Work required - Select the lines of the records containing the word "orthorhombic" and list them.

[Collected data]
################

{"formula": "Ba3CaPtO6", "sg": "R-3c", "xc": "ML-r2SCAN", "effective mass (holes) [m₀]": 2.68}
{"formula": "ScMgRbSeS2", "sg": "P21, monoclinic", "xc": "ML-r2SCAN+rVV10", "effective mass (holes) [m₀]": 1.09}
{"formula": "ScLi2ClO6", "sg": "R3, rhombohedral", "xc": "ML-r2SCAN", "effective mass (holes) [m₀]": 5.8}
{"formula": "NbScO3", "sg": "R-3, rhombohedral", "xc": "ML-r2SCAN+U", "effective mass (holes) [m₀]": 2.17}
{"formula": "SnGa2ZnP4", "sg": "Pmn21, orthorhombic", "xc": "ML-r2SCAN+rVV10", "effective mass (holes) [m₀]": 0.48}
{"formula": "TlBr5", "sg": "Cm, monoclinic", "case": "carriers: holes", "xc": "ML-HSE06 with spin-orbit coupling where it matters, averaged at 300 K", "HSE06 mean hole effective mass mh* [m₀]": 1.48}
{"formula": "LiTlOsCl6", "sg": "P-31c", "xc": "ML-r2SCAN+rVV10", "effective mass (holes) [m₀]": 3.7}
{"formula": "MnNa2Cl5", "sg": "Cmcm, orthorhombic", "xc": "ML-r2SCAN+U+rVV10", "effective mass (holes) [m₀]": 3.6}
{"compound": "KNaNdNbO5", "space_group": "P4/nmm", "method": "ML-r2SCAN shifted to the HSE06 gap", "direct absorption edge (α = 1 μm⁻¹) [eV]": 5.6}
Learned estimates of DFT results for real and hypothetical materials (not first-principles results).

## ScCu6Te2 (No. 123), (112)-oriented surface
ML-BEEF-vdW, on RPBE's structures results
BEEF-vdW adsorption energy of CO: -0.90 eV

## SrY2Zr6N9 (P-31m), (10-11) surface
ML-RPBE results
H adsorption energy (RPBE): -0.64 eV

## LiSc3S4 (No. 12), (131)-oriented surface
ML-DFT-r2SCAN results
r2SCAN-calculated adsorption energy E_ads for NH3: -0.90 eV

## Y2MnTe4 (No. 12), (010)-oriented surface
ML-RPBE results
C adsorption energy (RPBE): 4.10 eV

## rubidium orthoborate (Rb3BO3) (No. 63), (111)-oriented surface
an ML model of the study of adsorption in HSE06 (starting from r2SCAN's structures) results
hybrid-DFT (HSE06) adsorption energy for *N: 2.14 eV

## MgCoAl2 (No. 139), (112)-oriented surface
ML-RPBE results
RPBE E_ad(CH3): 0.67 eV

## Hf3Zr2Ti7N12 (P21/m), (111) surface
an ML model of the study of adsorption in HSE06 (starting from r2SCAN's structures) results
hybrid-DFT (HSE06) adsorption energy for *H: -0.40 eV

## Zr2Ta4CuSe4S10 (No. 156), (11-20)-oriented surface
an ML model of the study of adsorption in HSE06 (starting from r2SCAN's structures) results
hybrid-DFT (HSE06) adsorption energy for *H: -0.57 eV

## AlZn2TePO5 (No. 2), (10-2)-oriented surface
an ML model of the study of adsorption in HSE06+D4 (starting from r2SCAN's structures) results
H adsorption energy (HSE06+D4): 0.40 eV

## Ti5O2 (No. 15), (100)-oriented surface
ML-DFT-r2SCAN results
E_ads(Cl) from r2SCAN: -3.14 eV

## ScV4Si2C2 (No. 67), (001)-oriented surface
ML-BEEF-vdW, on RPBE's structures results
BEEF-vdW adsorption energy of CO: -1.97 eV

## Hf4GaC2 (No. 166), (0001)-oriented surface
ML-RPBE results
N adsorption energy (RPBE): -2.63 eV

## Ta3Cu3Ag2GeTe12 (No. 26), (001)-oriented surface
ML-RPBE results
O adsorption energy (RPBE): 1.25 eV

## Pd3Sn2S2 (No. 166), (0001)-oriented surface
ML-RPBE results
RPBE E_ad(CO): -0.27 eV

## PtMg (No. 221), (110)-oriented surface
ML-RPBE results
H adsorption energy (RPBE): -0.49 eV

## Zr5BN4 (R-3m), (0001) surface
an ML model of the study of adsorption in HSE06+D4 (starting from r2SCAN+rVV10's structures) results
S adsorption energy (HSE06+D4): -3.77 eV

Surrogate-model predictions (not first-principles results):

tetragonal Ag2BeGeS4 (I-4, no. 82), point defect Al_{Ge}, under the most favorable growth conditions for the defect / ML-r2SCAN with HSE06 band edges (remark: further charges may be stable) / E_f(q = -1, E_F = E_VBM): 1.32 eV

################

Answer section -
{"formula": "SnGa2ZnP4", "sg": "Pmn21, orthorhombic", "xc": "ML-r2SCAN+rVV10", "effective mass (holes) [m₀]": 0.48}
{"formula": "MnNa2Cl5", "sg": "Cmcm, orthorhombic", "xc": "ML-r2SCAN+U+rVV10", "effective mass (holes) [m₀]": 3.6}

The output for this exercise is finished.